What this task involves. Find and copy each line of the records where the string "minimum" shows up.

START Entries supplied

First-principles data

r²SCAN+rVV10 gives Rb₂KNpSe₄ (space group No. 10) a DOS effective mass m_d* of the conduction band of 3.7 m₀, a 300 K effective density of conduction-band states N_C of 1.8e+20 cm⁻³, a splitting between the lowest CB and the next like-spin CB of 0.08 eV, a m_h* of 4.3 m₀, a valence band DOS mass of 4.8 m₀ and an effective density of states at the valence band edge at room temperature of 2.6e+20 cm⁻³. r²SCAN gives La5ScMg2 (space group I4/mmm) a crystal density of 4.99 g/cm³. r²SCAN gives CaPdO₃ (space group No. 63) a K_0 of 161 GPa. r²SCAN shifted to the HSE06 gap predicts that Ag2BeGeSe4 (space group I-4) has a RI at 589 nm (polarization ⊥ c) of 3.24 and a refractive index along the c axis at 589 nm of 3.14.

END Entries supplied
START Entries supplied

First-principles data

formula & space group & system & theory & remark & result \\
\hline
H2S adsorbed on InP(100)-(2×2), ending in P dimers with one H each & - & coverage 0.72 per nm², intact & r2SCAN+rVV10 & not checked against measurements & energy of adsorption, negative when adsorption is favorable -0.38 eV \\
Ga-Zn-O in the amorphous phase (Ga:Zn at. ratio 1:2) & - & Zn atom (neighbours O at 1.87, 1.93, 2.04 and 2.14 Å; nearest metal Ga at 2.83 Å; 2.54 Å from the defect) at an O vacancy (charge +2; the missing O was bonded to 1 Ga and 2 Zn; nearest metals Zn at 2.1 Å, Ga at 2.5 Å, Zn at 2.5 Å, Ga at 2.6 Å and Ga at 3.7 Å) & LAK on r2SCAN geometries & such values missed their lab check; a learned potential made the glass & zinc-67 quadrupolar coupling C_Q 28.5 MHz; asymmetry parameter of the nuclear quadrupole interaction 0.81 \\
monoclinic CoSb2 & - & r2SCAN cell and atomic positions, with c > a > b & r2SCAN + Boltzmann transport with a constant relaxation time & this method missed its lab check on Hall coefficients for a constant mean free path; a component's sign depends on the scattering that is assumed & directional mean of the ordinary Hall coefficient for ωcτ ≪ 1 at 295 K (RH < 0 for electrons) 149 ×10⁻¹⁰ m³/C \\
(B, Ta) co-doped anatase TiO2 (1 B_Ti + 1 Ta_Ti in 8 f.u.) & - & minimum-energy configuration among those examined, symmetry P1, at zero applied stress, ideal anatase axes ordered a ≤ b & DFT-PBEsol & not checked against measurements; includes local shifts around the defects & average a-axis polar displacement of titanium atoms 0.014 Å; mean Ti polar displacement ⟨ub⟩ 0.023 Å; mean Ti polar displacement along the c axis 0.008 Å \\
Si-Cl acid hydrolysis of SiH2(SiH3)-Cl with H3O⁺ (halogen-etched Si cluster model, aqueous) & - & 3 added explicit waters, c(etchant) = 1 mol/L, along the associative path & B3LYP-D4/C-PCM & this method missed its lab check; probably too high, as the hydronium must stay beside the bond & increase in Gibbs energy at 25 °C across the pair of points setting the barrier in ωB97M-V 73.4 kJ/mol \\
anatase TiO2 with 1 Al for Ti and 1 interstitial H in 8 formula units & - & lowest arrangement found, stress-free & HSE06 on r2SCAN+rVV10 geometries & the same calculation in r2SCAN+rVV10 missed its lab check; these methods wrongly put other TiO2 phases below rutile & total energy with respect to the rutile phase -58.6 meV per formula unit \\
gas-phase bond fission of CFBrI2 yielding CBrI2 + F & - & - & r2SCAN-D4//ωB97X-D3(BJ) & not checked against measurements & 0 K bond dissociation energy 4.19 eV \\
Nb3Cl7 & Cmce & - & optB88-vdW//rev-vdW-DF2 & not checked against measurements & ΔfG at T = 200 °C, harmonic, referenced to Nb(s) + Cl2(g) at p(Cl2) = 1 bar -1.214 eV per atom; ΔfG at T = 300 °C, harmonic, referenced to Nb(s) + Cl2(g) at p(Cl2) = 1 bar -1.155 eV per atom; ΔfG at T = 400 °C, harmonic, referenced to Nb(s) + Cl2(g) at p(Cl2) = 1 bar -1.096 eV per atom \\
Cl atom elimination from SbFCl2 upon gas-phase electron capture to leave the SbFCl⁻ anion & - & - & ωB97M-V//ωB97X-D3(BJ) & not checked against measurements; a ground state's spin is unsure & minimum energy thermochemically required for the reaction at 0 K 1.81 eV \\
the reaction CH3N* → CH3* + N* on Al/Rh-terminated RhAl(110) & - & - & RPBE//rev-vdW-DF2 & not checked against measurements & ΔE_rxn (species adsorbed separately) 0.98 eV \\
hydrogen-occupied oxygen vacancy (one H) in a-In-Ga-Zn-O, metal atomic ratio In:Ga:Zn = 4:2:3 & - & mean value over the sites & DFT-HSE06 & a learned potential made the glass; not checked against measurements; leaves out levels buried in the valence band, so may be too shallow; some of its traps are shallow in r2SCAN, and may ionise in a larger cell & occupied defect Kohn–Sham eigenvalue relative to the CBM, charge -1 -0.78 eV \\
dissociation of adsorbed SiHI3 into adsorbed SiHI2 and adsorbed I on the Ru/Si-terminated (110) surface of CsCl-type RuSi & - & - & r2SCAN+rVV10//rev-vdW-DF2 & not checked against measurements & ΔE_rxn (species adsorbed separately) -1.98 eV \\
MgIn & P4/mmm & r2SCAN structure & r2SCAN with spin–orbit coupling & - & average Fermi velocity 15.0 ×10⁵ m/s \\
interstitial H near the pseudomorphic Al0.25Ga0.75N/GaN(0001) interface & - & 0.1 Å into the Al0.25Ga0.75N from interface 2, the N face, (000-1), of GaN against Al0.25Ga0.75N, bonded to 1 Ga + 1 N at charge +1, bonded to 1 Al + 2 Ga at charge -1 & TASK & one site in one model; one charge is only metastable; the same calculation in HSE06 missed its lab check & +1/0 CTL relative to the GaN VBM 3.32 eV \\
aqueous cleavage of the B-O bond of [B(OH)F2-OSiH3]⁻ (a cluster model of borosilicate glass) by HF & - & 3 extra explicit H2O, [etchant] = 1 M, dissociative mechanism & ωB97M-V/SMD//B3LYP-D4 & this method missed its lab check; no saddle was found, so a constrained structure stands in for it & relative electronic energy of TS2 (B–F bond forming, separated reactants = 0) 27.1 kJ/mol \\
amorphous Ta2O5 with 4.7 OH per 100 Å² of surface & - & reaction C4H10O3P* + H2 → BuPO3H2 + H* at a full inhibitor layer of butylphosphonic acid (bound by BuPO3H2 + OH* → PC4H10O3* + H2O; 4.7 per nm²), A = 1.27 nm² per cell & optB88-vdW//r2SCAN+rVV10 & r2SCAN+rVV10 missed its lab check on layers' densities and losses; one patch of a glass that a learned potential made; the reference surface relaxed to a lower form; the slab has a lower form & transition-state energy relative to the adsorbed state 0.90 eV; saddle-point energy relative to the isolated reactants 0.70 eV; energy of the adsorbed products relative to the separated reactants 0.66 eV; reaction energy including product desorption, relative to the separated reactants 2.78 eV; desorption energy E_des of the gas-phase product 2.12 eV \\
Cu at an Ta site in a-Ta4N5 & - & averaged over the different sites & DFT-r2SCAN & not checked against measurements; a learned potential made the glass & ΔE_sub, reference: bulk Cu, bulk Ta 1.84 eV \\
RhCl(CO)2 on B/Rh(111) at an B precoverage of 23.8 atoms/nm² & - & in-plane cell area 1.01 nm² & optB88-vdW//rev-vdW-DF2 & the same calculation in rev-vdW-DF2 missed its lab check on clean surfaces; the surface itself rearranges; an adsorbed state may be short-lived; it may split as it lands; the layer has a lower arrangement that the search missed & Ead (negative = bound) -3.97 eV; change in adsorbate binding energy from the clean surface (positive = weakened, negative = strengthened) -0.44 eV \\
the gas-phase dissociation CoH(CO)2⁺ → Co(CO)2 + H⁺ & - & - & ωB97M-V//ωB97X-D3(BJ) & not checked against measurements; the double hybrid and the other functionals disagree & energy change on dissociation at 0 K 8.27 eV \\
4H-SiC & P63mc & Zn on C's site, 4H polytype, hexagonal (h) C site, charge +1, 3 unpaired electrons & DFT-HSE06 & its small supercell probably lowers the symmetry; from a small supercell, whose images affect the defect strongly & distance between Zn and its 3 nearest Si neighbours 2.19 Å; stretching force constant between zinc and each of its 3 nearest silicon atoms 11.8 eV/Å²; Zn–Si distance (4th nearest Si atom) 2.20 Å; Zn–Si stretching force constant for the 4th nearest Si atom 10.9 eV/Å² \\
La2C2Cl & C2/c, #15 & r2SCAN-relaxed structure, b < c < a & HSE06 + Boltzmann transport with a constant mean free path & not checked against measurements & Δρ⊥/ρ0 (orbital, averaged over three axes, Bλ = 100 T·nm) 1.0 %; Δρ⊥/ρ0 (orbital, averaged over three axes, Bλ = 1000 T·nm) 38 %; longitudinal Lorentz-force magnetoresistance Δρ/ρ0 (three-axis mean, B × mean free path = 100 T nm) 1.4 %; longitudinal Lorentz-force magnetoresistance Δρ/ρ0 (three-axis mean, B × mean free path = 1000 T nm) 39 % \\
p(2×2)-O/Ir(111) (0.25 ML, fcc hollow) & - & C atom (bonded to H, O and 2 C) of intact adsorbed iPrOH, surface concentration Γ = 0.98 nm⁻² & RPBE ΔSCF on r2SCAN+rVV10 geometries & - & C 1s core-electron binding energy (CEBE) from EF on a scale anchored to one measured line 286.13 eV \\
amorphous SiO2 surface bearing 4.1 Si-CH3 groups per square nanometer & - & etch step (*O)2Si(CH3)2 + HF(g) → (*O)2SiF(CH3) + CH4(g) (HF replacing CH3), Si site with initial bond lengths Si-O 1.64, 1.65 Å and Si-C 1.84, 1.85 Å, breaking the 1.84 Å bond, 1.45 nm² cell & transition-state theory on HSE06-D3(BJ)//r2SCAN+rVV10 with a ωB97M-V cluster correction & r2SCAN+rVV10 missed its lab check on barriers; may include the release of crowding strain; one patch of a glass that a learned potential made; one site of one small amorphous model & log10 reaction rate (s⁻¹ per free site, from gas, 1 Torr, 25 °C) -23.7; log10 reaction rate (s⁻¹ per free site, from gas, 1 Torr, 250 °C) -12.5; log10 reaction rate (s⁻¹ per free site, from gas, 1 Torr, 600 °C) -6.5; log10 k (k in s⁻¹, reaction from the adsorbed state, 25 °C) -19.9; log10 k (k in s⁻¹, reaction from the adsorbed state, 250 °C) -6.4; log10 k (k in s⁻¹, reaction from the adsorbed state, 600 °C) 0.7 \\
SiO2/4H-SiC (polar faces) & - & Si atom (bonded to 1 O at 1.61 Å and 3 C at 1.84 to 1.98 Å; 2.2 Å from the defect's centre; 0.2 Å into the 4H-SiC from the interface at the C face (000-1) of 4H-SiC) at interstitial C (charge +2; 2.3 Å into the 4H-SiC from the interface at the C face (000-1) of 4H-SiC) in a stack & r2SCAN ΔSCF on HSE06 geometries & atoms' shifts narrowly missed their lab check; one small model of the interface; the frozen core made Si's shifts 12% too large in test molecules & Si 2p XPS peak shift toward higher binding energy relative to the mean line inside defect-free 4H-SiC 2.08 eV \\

END Entries supplied

Solved exercise.
(B, Ta) co-doped anatase TiO2 (1 B_Ti + 1 Ta_Ti in 8 f.u.) & - & minimum-energy configuration among those examined, symmetry P1, at zero applied stress, ideal anatase axes ordered a ≤ b & DFT-PBEsol & not checked against measurements; includes local shifts around the defects & average a-axis polar displacement of titanium atoms 0.014 Å; mean Ti polar displacement ⟨ub⟩ 0.023 Å; mean Ti polar displacement along the c axis 0.008 Å \\
Cl atom elimination from SbFCl2 upon gas-phase electron capture to leave the SbFCl⁻ anion & - & - & ωB97M-V//ωB97X-D3(BJ) & not checked against measurements; a ground state's spin is unsure & minimum energy thermochemically required for the reaction at 0 K 1.81 eV \\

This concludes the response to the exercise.